Below are the entries. Transcribe exactly the lines from the one with "Bi -4.19 9.644 16.83" through the one with "Te -0.009 4.833 19.596", ends included, and leave out all others.

[The data — start]

Relaxed surfaces of BiPd2Te2 (P63/mmc)

Miller indices refer to the conventional cell with roughly a = 4.2 Å, c = 15.9 Å. A slab's termination, or an adsorbate's site, needn't be the most stable one. Unless it was free, the lattice is the bulk crystal's, which may come from another functional.

A (0001) slab with H added as an adsorbate (6 Bi, 1 H, 12 Pd and 12 Te atoms), relaxed in RPBE with the first 21 atoms held:
31
Lattice="0 7.2572 0 -6.2849 3.6286 0 0 0 27.7479" pbc="T T F"
Te -4.19 2.419 5.645
Te 0 2.419 5.645
Te -2.095 6.048 5.645
Pd 0 0 6.84
Pd -2.095 3.629 6.84
Pd -4.19 7.257 6.84
Bi -2.095 1.21 8.378
Bi -4.19 4.838 8.378
Bi 0 4.838 8.378
Pd 0 0 9.926
Pd -2.095 3.629 9.926
Pd -4.19 7.257 9.926
Te -4.19 2.419 11.155
Te 0 2.419 11.155
Te -2.095 6.048 11.155
Te -2.095 1.21 14.093
Te -4.19 4.838 14.093
Te 0 4.838 14.093
Pd 0 0 15.322
Pd -2.095 3.629 15.322
Pd -4.19 7.257 15.322
Bi -2.102 6.044 16.761
Bi -0.022 2.419 16.913
Bi -4.201 9.657 16.913
Pd -2.11 3.684 18.379
Pd -4.15 7.217 18.379
Pd -0.09 7.205 18.398
Te -2.108 1.258 19.6
Te -6.249 8.431 19.6
H -5.277 4.21 19.715
Te -3.739 5.099 20.001

A (0001) slab with H added as an adsorbate (6 Bi, 1 H, 12 Pd and 12 Te atoms), relaxed in RPBE with the first 21 atoms held:
31
Lattice="0 7.2572 0 -6.2849 3.6286 0 0 0 27.7479" pbc="T T F"
Te -4.19 2.419 5.645
Te 0 2.419 5.645
Te -2.095 6.048 5.645
Pd 0 0 6.84
Pd -2.095 3.629 6.84
Pd -4.19 7.257 6.84
Bi -2.095 1.21 8.378
Bi -4.19 4.838 8.378
Bi 0 4.838 8.378
Pd 0 0 9.926
Pd -2.095 3.629 9.926
Pd -4.19 7.257 9.926
Te -4.19 2.419 11.155
Te 0 2.419 11.155
Te -2.095 6.048 11.155
Te -2.095 1.21 14.093
Te -4.19 4.838 14.093
Te 0 4.838 14.093
Pd 0 0 15.322
Pd -2.095 3.629 15.322
Pd -4.19 7.257 15.322
Bi -0.028 2.435 16.83
Bi -2.068 6.063 16.831
Bi -4.19 9.644 16.83
Pd -2.056 3.605 18.414
Pd -0.041 7.234 18.415
Pd -4.191 7.303 18.414
Te -4.19 4.838 19.538
Te -0.001 4.839 19.634
Te -2.095 8.466 19.634
H -4.191 4.838 21.243

A (0001) slab with H added as an adsorbate (6 Bi, 1 H, 12 Pd and 12 Te atoms), relaxed in RPBE with the first 21 atoms held:
31
Lattice="0 7.2572 0 -6.2849 3.6286 0 0 0 27.7479" pbc="T T F"
Te -4.19 2.419 5.645
Te 0 2.419 5.645
Te -2.095 6.048 5.645
Pd 0 0 6.84
Pd -2.095 3.629 6.84
Pd -4.19 7.257 6.84
Bi -2.095 1.21 8.378
Bi -4.19 4.838 8.378
Bi 0 4.838 8.378
Pd 0 0 9.926
Pd -2.095 3.629 9.926
Pd -4.19 7.257 9.926
Te -4.19 2.419 11.155
Te 0 2.419 11.155
Te -2.095 6.048 11.155
Te -2.095 1.21 14.093
Te -4.19 4.838 14.093
Te 0 4.838 14.093
Pd 0 0 15.322
Pd -2.095 3.629 15.322
Pd -4.19 7.257 15.322
Bi -6.21 6.003 16.784
Bi -2.107 6.159 16.864
Bi -4.293 9.629 16.867
Pd -2.021 3.587 18.264
Te -2.115 8.247 19.487
Te -6.098 8.601 19.487
Pd -5.774 4.051 19.688
Pd -4.292 6.611 19.685
H -5.735 5.738 20.048
Te -3.293 4.324 20.466

A (0001) slab (6 Bi, 12 Pd and 12 Te atoms), relaxed in RPBE with the first 21 atoms held:
30
Lattice="0 7.2572 0 -6.2849 3.6286 0 0 0 27.7479" pbc="T T F"
Te -4.19 2.419 5.645
Te 0 2.419 5.645
Te -2.095 6.048 5.645
Pd 0 0 6.84
Pd -2.095 3.629 6.84
Pd -4.19 7.257 6.84
Bi -2.095 1.21 8.378
Bi -4.19 4.838 8.378
Bi 0 4.838 8.378
Pd 0 0 9.926
Pd -2.095 3.629 9.926
Pd -4.19 7.257 9.926
Te -4.19 2.419 11.155
Te 0 2.419 11.155
Te -2.095 6.048 11.155
Te -2.095 1.21 14.093
Te -4.19 4.838 14.093
Te 0 4.838 14.093
Pd 0 0 15.322
Pd -2.095 3.629 15.322
Pd -4.19 7.257 15.322
Bi -0.008 2.417 16.862
Bi -2.102 6.043 16.855
Bi -4.196 9.67 16.862
Pd -2.107 3.625 18.402
Pd -4.2 7.249 18.402
Pd -0.019 7.246 18.389
Te -4.209 4.827 19.593
Te -0.009 4.833 19.596
Te -2.104 8.461 19.596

[The data — finish]

Written reply
Bi -4.19 9.644 16.83
Pd -2.056 3.605 18.414
Pd -0.041 7.234 18.415
Pd -4.191 7.303 18.414
Te -4.19 4.838 19.538
Te -0.001 4.839 19.634
Te -2.095 8.466 19.634
H -4.191 4.838 21.243

A (0001) slab with H added as an adsorbate (6 Bi, 1 H, 12 Pd and 12 Te atoms), relaxed in RPBE with the first 21 atoms held:
31
Lattice="0 7.2572 0 -6.2849 3.6286 0 0 0 27.7479" pbc="T T F"
Te -4.19 2.419 5.645
Te 0 2.419 5.645
Te -2.095 6.048 5.645
Pd 0 0 6.84
Pd -2.095 3.629 6.84
Pd -4.19 7.257 6.84
Bi -2.095 1.21 8.378
Bi -4.19 4.838 8.378
Bi 0 4.838 8.378
Pd 0 0 9.926
Pd -2.095 3.629 9.926
Pd -4.19 7.257 9.926
Te -4.19 2.419 11.155
Te 0 2.419 11.155
Te -2.095 6.048 11.155
Te -2.095 1.21 14.093
Te -4.19 4.838 14.093
Te 0 4.838 14.093
Pd 0 0 15.322
Pd -2.095 3.629 15.322
Pd -4.19 7.257 15.322
Bi -6.21 6.003 16.784
Bi -2.107 6.159 16.864
Bi -4.293 9.629 16.867
Pd -2.021 3.587 18.264
Te -2.115 8.247 19.487
Te -6.098 8.601 19.487
Pd -5.774 4.051 19.688
Pd -4.292 6.611 19.685
H -5.735 5.738 20.048
Te -3.293 4.324 20.466

A (0001) slab (6 Bi, 12 Pd and 12 Te atoms), relaxed in RPBE with the first 21 atoms held:
30
Lattice="0 7.2572 0 -6.2849 3.6286 0 0 0 27.7479" pbc="T T F"
Te -4.19 2.419 5.645
Te 0 2.419 5.645
Te -2.095 6.048 5.645
Pd 0 0 6.84
Pd -2.095 3.629 6.84
Pd -4.19 7.257 6.84
Bi -2.095 1.21 8.378
Bi -4.19 4.838 8.378
Bi 0 4.838 8.378
Pd 0 0 9.926
Pd -2.095 3.629 9.926
Pd -4.19 7.257 9.926
Te -4.19 2.419 11.155
Te 0 2.419 11.155
Te -2.095 6.048 11.155
Te -2.095 1.21 14.093
Te -4.19 4.838 14.093
Te 0 4.838 14.093
Pd 0 0 15.322
Pd -2.095 3.629 15.322
Pd -4.19 7.257 15.322
Bi -0.008 2.417 16.862
Bi -2.102 6.043 16.855
Bi -4.196 9.67 16.862
Pd -2.107 3.625 18.402
Pd -4.2 7.249 18.402
Pd -0.019 7.246 18.389
Te -4.209 4.827 19.593
Te -0.009 4.833 19.596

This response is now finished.